» **THE TASK**: Take the lines below between the one holding "Estimates for ideal, clean interfaces" and the one holding "SrZrO₃(110) covered by", inclusive, and copy them exactly. Add nothing.

» **DATASET RECORDS**:
>>>>>

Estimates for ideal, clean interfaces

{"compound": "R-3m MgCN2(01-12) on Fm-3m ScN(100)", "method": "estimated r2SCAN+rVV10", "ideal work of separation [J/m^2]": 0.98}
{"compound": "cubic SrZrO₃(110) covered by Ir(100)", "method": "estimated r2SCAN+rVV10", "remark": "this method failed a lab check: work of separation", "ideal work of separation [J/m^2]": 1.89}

<<<<<
>>>>>

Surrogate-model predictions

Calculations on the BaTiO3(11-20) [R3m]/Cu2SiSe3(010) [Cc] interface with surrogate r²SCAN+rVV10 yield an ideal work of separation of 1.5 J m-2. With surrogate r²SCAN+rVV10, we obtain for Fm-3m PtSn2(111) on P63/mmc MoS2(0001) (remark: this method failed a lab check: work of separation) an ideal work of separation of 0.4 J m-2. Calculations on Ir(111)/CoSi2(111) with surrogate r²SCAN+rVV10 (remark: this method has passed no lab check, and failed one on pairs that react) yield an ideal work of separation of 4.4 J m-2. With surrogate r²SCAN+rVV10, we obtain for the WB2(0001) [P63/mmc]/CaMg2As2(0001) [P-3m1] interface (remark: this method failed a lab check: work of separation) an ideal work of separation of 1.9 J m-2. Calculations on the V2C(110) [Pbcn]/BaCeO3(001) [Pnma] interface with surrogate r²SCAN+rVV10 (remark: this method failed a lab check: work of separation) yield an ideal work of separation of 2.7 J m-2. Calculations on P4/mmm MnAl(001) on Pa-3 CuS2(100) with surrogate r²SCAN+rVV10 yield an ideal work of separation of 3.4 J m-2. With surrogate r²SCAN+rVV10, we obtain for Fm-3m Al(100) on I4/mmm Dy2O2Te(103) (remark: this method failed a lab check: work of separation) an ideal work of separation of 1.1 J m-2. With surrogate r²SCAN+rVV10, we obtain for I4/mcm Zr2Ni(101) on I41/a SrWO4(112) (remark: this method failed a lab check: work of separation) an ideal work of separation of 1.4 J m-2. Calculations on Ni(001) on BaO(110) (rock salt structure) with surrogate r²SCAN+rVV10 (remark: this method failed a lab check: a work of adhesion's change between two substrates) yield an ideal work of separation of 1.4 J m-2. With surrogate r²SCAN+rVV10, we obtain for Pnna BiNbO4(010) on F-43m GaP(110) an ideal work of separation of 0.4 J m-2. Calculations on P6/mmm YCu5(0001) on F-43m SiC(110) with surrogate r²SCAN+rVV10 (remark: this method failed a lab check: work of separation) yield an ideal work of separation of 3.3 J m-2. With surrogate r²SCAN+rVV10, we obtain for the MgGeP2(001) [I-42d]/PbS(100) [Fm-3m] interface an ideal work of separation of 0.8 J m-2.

<<<<<

» **YOUR RESPONSE**:
Estimates for ideal, clean interfaces

{"compound": "R-3m MgCN2(01-12) on Fm-3m ScN(100)", "method": "estimated r2SCAN+rVV10", "ideal work of separation [J/m^2]": 0.98}
{"compound": "cubic SrZrO₃(110) covered by Ir(100)", "method": "estimated r2SCAN+rVV10", "remark": "this method failed a lab check: work of separation", "ideal work of separation [J/m^2]": 1.89}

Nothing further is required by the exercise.